PROBLEM DETAILS.
Range to reproduce from the entries below: the line with "ion-pair formation of", the line with "e⁻ + GaMe(OMe)", and every line in between. Give them exactly and give nothing else.

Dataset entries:
{"formula": "gas-phase ion-pair dissociation e⁻ + WOBr3 → WOBr2⁺ + Br⁻ + e⁻", "xc": "ωB97M-V//ωB97X-D3(BJ)", "remark": "not checked against measurements", "reaction threshold energy from thermochemistry at 0 K [eV]": 8.44}
{"formula": "gas-phase ion-pair formation e⁻ + InCl2(NHtBu) → InCl2⁻ + NHtBu⁺ (rearranged) + e⁻", "xc": "ωB97M-V//ωB97X-D3(BJ)", "remark": "not checked against measurements", "reaction threshold energy from thermochemistry at 0 K [eV]": 4.36}
{"formula": "the gas-phase dissociative ionization e⁻ + Cu(nacnac)(NH3) → Cu(NH3)⁺ + nacnac + 2 e⁻", "case": "nacnac: N,N'-dimethyl-2,4-pentanediiminato", "xc": "PBE0-D3(BJ)//ωB97X-D3(BJ)", "remark": "not checked against measurements", "reaction threshold energy from thermochemistry at 0 K [eV]": 9.48}
{"formula": "electron-impact ion-pair formation of Ru⁺ and I⁻ from gas-phase RuI", "xc": "CCSD(T)//ωB97X-D3(BJ)", "remark": "not checked against measurements; includes a large, rough spin-orbit shift; an atom's spin-orbit lowering may be too small", "reaction threshold energy from thermochemistry at 0 K [eV]": 6.83}
{"formula": "F⁺ fragment ion production via e⁻ + NbO2F → NbO2 + F⁺ + 2e⁻ in the gas phase", "xc": "PBE0-D3(BJ)//ωB97X-D3(BJ)", "remark": "not checked against measurements", "reaction threshold energy from thermochemistry at 0 K [eV]": 23.37}
{"formula": "gas-phase EI fragmentation pathway C2F5Cl + e⁻ → [CF2Cl]⁺ + CF3 + 2e⁻", "case": "parent molecule: chloropentafluoroethane", "xc": "r²SCAN-D4//ωB97X-D3(BJ)", "reaction threshold energy from thermochemistry at 0 K [eV]": 12.15}
{"formula": "dissociative electron ionisation of an isolated PbCl3 molecule into PbCl2⁺, atomic chlorine and 2 outgoing electrons", "xc": "CCSD(T)//ωB97X-D3(BJ)", "remark": "not checked against measurements", "reaction threshold energy from thermochemistry at 0 K [eV]": 11.01}
{"formula": "gas-phase dissociative electron attachment e⁻ + SiI(NMe2)2 → SiI(NMe2) + NMe2⁻", "xc": "PBE0-D3(BJ)//ωB97X-D3(BJ)", "remark": "not checked against measurements", "reaction threshold energy from thermochemistry at 0 K [eV]": 1.66}
{"formula": "F⁺ fragment ion production via e⁻ + MoOF → MoO + F⁺ + 2e⁻ in the gas phase", "xc": "B2GP-PLYP-D3(BJ)//ωB97X-D3(BJ)", "remark": "not checked against measurements", "reaction threshold energy from thermochemistry at 0 K [eV]": 23.42}
{"formula": "gas-phase dissociative ionization e⁻ + GaMe(O2CH) → Ga(O2CH) + CH3⁺ + 2 e⁻", "xc": "ωB97M-V//ωB97X-D3(BJ)", "remark": "not checked against measurements", "reaction threshold energy from thermochemistry at 0 K [eV]": 10.73}
{"formula": "the gas-phase dissociative electron attachment e⁻ + GaMe(OMe) → Ga(OMe) + CH3⁻", "xc": "r²SCAN-D4//ωB97X-D3(BJ)", "remark": "not checked against measurements", "reaction threshold energy from thermochemistry at 0 K [eV]": 1.03}
{"formula": "dissociative ionization of gaseous PdCl by electron impact to give Pd + Cl⁺ + 2 e⁻", "xc": "r²SCAN-D4//ωB97X-D3(BJ)", "remark": "not checked against measurements", "reaction threshold energy from thermochemistry at 0 K [eV]": 16.26}
{"formula": "gas-phase ion-pair dissociation e⁻ + RhOF → RhF⁺ + O⁻ + e⁻", "xc": "PBE0-D3(BJ)//ωB97X-D3(BJ)", "remark": "not checked against measurements", "reaction threshold energy from thermochemistry at 0 K [eV]": 11.81}
{"formula": "the gas-phase dissociative ionization e⁻ + SbO2Br → SbOBr + O⁺ + 2 e⁻", "xc": "CCSD(T)//ωB97X-D3(BJ)", "remark": "not checked against measurements", "reaction threshold energy from thermochemistry at 0 K [eV]": 15.84}
{"formula": "gas-phase ion-pair dissociation e⁻ + PHCl → PCl⁺ + H⁻ + e⁻", "xc": "r²SCAN-D4//ωB97X-D3(BJ)", "remark": "not checked against measurements", "reaction threshold energy from thermochemistry at 0 K [eV]": 11.62}
{"formula": "the gas-phase ion-pair formation e⁻ + ZnH(OMe) → ZnH⁻ + OCH3⁺ (rearranged) + e⁻", "xc": "CCSD(T)//ωB97X-D3(BJ)", "remark": "not checked against measurements", "reaction threshold energy from thermochemistry at 0 K [eV]": 10.17}
{"formula": "gas-phase EI fragmentation pathway BCl2(NSi2H6) + e⁻ → [BCl2]⁺ + NSi2H6 + 2e⁻", "xc": "CCSD(T)//ωB97X-D3(BJ)", "remark": "not checked against measurements", "reaction threshold energy from thermochemistry at 0 K [eV]": 13.22}
{"formula": "electron-impact ion-pair formation from gas-phase Sb(NH2)3 yielding Sb(NH2)2⁺ and NH2⁻", "xc": "r²SCAN-D4//ωB97X-D3(BJ)", "remark": "not checked against measurements", "reaction threshold energy from thermochemistry at 0 K [eV]": 8.65}
{"formula": "dissociative electron attachment to gas-phase NiOI yielding NiI⁻ + O", "xc": "CCSD(T)//ωB97X-D3(BJ)", "remark": "not checked against measurements; a ground state's spin is unsure", "reaction threshold energy from thermochemistry at 0 K [eV]": 1.91}
{"formula": "gas-phase dissociative electron attachment e⁻ + SnHEt2 → SnEt2⁻ + H", "xc": "PBE0-D3(BJ)//ωB97X-D3(BJ)", "remark": "not checked against measurements", "reaction threshold energy from thermochemistry at 0 K [eV]": 1.12}
{"formula": "gas-phase dissociative ionization e⁻ + PH2(OiPr) → PH(OiPr)⁺ + H + 2 e⁻", "xc": "ωB97M-V//ωB97X-D3(BJ)", "remark": "not checked against measurements", "reaction threshold energy from thermochemistry at 0 K [eV]": 10.74}
{"formula": "gas-phase ion-pair formation e⁻ + IrMe(CO)2 → IrMe(CO)⁻ + CO⁺ + e⁻", "xc": "r²SCAN-D4//ωB97X-D3(BJ)", "remark": "not checked against measurements", "reaction threshold energy from thermochemistry at 0 K [eV]": 14.05}
{"formula": "gas-phase dissociative ionization e⁻ + CoCp(CO)(NH3) → Co(CO)(NH3)⁺ + Cp + 2 e⁻", "xc": "ωB97M-V//ωB97X-D3(BJ)", "remark": "not checked against measurements; a ground state's spin is unsure", "reaction threshold energy from thermochemistry at 0 K [eV]": 8.58}
{"formula": "dissociative electron attachment to gas-phase ZnCl(NiPr2) yielding Zn(NiPr2)⁻ + Cl", "xc": "ωB97M-V//ωB97X-D3(BJ)", "remark": "not checked against measurements", "reaction threshold energy from thermochemistry at 0 K [eV]": 3.38}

WRITTEN ANSWER.
{"formula": "electron-impact ion-pair formation of Ru⁺ and I⁻ from gas-phase RuI", "xc": "CCSD(T)//ωB97X-D3(BJ)", "remark": "not checked against measurements; includes a large, rough spin-orbit shift; an atom's spin-orbit lowering may be too small", "reaction threshold energy from thermochemistry at 0 K [eV]": 6.83}
{"formula": "F⁺ fragment ion production via e⁻ + NbO2F → NbO2 + F⁺ + 2e⁻ in the gas phase", "xc": "PBE0-D3(BJ)//ωB97X-D3(BJ)", "remark": "not checked against measurements", "reaction threshold energy from thermochemistry at 0 K [eV]": 23.37}
{"formula": "gas-phase EI fragmentation pathway C2F5Cl + e⁻ → [CF2Cl]⁺ + CF3 + 2e⁻", "case": "parent molecule: chloropentafluoroethane", "xc": "r²SCAN-D4//ωB97X-D3(BJ)", "reaction threshold energy from thermochemistry at 0 K [eV]": 12.15}
{"formula": "dissociative electron ionisation of an isolated PbCl3 molecule into PbCl2⁺, atomic chlorine and 2 outgoing electrons", "xc": "CCSD(T)//ωB97X-D3(BJ)", "remark": "not checked against measurements", "reaction threshold energy from thermochemistry at 0 K [eV]": 11.01}
{"formula": "gas-phase dissociative electron attachment e⁻ + SiI(NMe2)2 → SiI(NMe2) + NMe2⁻", "xc": "PBE0-D3(BJ)//ωB97X-D3(BJ)", "remark": "not checked against measurements", "reaction threshold energy from thermochemistry at 0 K [eV]": 1.66}
{"formula": "F⁺ fragment ion production via e⁻ + MoOF → MoO + F⁺ + 2e⁻ in the gas phase", "xc": "B2GP-PLYP-D3(BJ)//ωB97X-D3(BJ)", "remark": "not checked against measurements", "reaction threshold energy from thermochemistry at 0 K [eV]": 23.42}
{"formula": "gas-phase dissociative ionization e⁻ + GaMe(O2CH) → Ga(O2CH) + CH3⁺ + 2 e⁻", "xc": "ωB97M-V//ωB97X-D3(BJ)", "remark": "not checked against measurements", "reaction threshold energy from thermochemistry at 0 K [eV]": 10.73}
{"formula": "the gas-phase dissociative electron attachment e⁻ + GaMe(OMe) → Ga(OMe) + CH3⁻", "xc": "r²SCAN-D4//ωB97X-D3(BJ)", "remark": "not checked against measurements", "reaction threshold energy from thermochemistry at 0 K [eV]": 1.03}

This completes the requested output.